Please transcribe the following records in full, exactly as given.
-- RECORDS FOR THIS EXERCISE follows --
SnPdSc (P-62m, no. 189) / DFT-r2SCAN / 400–700 nm absorption cross section per volume of a sphere in water in the small-particle limit: 17 μm²/μm³ / 700–1350 nm absorption cross section per volume of a sphere in water in the small-particle limit: 6.8 μm²/μm³
Mg2Cu7Al12 (P-6) / DFT-r2SCAN / 400–700 nm absorption cross section per volume of a sphere in water in the small-particle limit: 7.6 μm²/μm³ / 700–1350 nm absorption cross section per volume of a sphere in water in the small-particle limit: 2.4 μm²/μm³
AuPt2Ba2 (Immm, no. 71) / DFT-r2SCAN / 400–700 nm absorption cross section per volume of a sphere in water in the small-particle limit: 16 μm²/μm³ / 700–1350 nm absorption cross section per volume of a sphere in water in the small-particle limit: 6.1 μm²/μm³
Rh2NiS4 (Imma, no. 74) / DFT-r2SCAN / 400–700 nm absorption cross section per volume of a sphere in water in the small-particle limit: 18 μm²/μm³ / 700–1350 nm absorption cross section per volume of a sphere in water in the small-particle limit: 6.5 μm²/μm³
Al2FeY6 (P-62m, no. 189) / DFT-r2SCAN / 400–700 nm absorption cross section per volume of a sphere in water in the small-particle limit: 21 μm²/μm³ / 700–1350 nm absorption cross section per volume of a sphere in water in the small-particle limit: 7.0 μm²/μm³
CuPt2Mg (I4/mmm, no. 139) / DFT-r2SCAN / 400–700 nm absorption cross section per volume of a sphere in water in the small-particle limit: 19 μm²/μm³ / 700–1350 nm absorption cross section per volume of a sphere in water in the small-particle limit: 4.8 μm²/μm³
AlAu6Ba (P4/mmm, no. 123) / DFT-r2SCAN / 400–700 nm absorption cross section per volume of a sphere in water in the small-particle limit: 32 μm²/μm³ / 700–1350 nm absorption cross section per volume of a sphere in water in the small-particle limit: 3.9 μm²/μm³
In4PdLa (Cmcm, no. 63) / DFT-r2SCAN / 400–700 nm absorption cross section per volume of a sphere in water in the small-particle limit: 16 μm²/μm³ / 700–1350 nm absorption cross section per volume of a sphere in water in the small-particle limit: 3.9 μm²/μm³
-- RECORDS FOR THIS EXERCISE concluded --
### EXERCISE RESPONSE
SnPdSc (P-62m, no. 189) / DFT-r2SCAN / 400–700 nm absorption cross section per volume of a sphere in water in the small-particle limit: 17 μm²/μm³ / 700–1350 nm absorption cross section per volume of a sphere in water in the small-particle limit: 6.8 μm²/μm³
Mg2Cu7Al12 (P-6) / DFT-r2SCAN / 400–700 nm absorption cross section per volume of a sphere in water in the small-particle limit: 7.6 μm²/μm³ / 700–1350 nm absorption cross section per volume of a sphere in water in the small-particle limit: 2.4 μm²/μm³
AuPt2Ba2 (Immm, no. 71) / DFT-r2SCAN / 400–700 nm absorption cross section per volume of a sphere in water in the small-particle limit: 16 μm²/μm³ / 700–1350 nm absorption cross section per volume of a sphere in water in the small-particle limit: 6.1 μm²/μm³
Rh2NiS4 (Imma, no. 74) / DFT-r2SCAN / 400–700 nm absorption cross section per volume of a sphere in water in the small-particle limit: 18 μm²/μm³ / 700–1350 nm absorption cross section per volume of a sphere in water in the small-particle limit: 6.5 μm²/μm³
Al2FeY6 (P-62m, no. 189) / DFT-r2SCAN / 400–700 nm absorption cross section per volume of a sphere in water in the small-particle limit: 21 μm²/μm³ / 700–1350 nm absorption cross section per volume of a sphere in water in the small-particle limit: 7.0 μm²/μm³
CuPt2Mg (I4/mmm, no. 139) / DFT-r2SCAN / 400–700 nm absorption cross section per volume of a sphere in water in the small-particle limit: 19 μm²/μm³ / 700–1350 nm absorption cross section per volume of a sphere in water in the small-particle limit: 4.8 μm²/μm³
AlAu6Ba (P4/mmm, no. 123) / DFT-r2SCAN / 400–700 nm absorption cross section per volume of a sphere in water in the small-particle limit: 32 μm²/μm³ / 700–1350 nm absorption cross section per volume of a sphere in water in the small-particle limit: 3.9 μm²/μm³
In4PdLa (Cmcm, no. 63) / DFT-r2SCAN / 400–700 nm absorption cross section per volume of a sphere in water in the small-particle limit: 16 μm²/μm³ / 700–1350 nm absorption cross section per volume of a sphere in water in the small-particle limit: 3.9 μm²/μm³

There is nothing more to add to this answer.